• _Exercise prompt_
Beginning at the top of the material, repeat each line exactly, and stop once the line with "energy 2.09 eV" has been written.

= = = = = = =

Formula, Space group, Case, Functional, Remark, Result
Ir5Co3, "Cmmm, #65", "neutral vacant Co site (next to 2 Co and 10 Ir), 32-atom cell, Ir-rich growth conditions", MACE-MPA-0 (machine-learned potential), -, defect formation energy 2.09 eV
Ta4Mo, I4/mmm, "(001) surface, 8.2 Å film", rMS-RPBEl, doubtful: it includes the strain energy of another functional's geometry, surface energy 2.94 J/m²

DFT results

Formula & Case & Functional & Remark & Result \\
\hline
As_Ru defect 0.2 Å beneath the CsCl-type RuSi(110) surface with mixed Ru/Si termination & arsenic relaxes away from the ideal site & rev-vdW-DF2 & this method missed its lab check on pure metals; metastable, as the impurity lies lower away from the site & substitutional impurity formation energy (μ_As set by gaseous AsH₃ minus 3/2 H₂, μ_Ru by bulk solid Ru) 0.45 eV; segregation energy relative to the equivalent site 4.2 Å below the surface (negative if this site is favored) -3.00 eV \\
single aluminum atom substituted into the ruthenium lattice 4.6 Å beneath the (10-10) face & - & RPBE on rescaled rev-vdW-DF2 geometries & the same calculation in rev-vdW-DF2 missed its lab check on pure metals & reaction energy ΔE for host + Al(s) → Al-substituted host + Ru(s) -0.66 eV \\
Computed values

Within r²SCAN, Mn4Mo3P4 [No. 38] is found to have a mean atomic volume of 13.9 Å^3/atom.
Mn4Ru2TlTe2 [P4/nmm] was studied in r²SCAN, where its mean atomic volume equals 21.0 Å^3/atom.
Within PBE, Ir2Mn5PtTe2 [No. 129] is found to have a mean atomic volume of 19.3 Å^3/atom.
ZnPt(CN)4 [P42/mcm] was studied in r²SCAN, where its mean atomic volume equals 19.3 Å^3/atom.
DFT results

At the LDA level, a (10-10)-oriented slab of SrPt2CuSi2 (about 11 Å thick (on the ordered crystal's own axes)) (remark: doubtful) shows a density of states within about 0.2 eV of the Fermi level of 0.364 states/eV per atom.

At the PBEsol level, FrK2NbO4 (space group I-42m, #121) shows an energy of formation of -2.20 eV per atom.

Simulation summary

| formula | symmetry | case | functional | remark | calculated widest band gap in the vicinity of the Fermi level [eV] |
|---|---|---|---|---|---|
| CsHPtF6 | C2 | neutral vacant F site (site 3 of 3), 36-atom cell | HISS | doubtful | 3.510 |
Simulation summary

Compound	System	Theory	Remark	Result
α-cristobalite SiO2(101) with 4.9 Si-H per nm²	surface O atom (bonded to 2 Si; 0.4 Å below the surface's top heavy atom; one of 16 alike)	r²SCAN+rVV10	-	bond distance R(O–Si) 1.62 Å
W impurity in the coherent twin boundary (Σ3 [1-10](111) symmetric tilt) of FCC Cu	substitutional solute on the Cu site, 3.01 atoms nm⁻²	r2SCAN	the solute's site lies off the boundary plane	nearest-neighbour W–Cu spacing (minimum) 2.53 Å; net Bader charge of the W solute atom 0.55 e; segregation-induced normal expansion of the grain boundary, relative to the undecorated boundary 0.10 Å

= = = = = = =

• _Completed task_
Formula, Space group, Case, Functional, Remark, Result
Ir5Co3, "Cmmm, #65", "neutral vacant Co site (next to 2 Co and 10 Ir), 32-atom cell, Ir-rich growth conditions", MACE-MPA-0 (machine-learned potential), -, defect formation energy 2.09 eV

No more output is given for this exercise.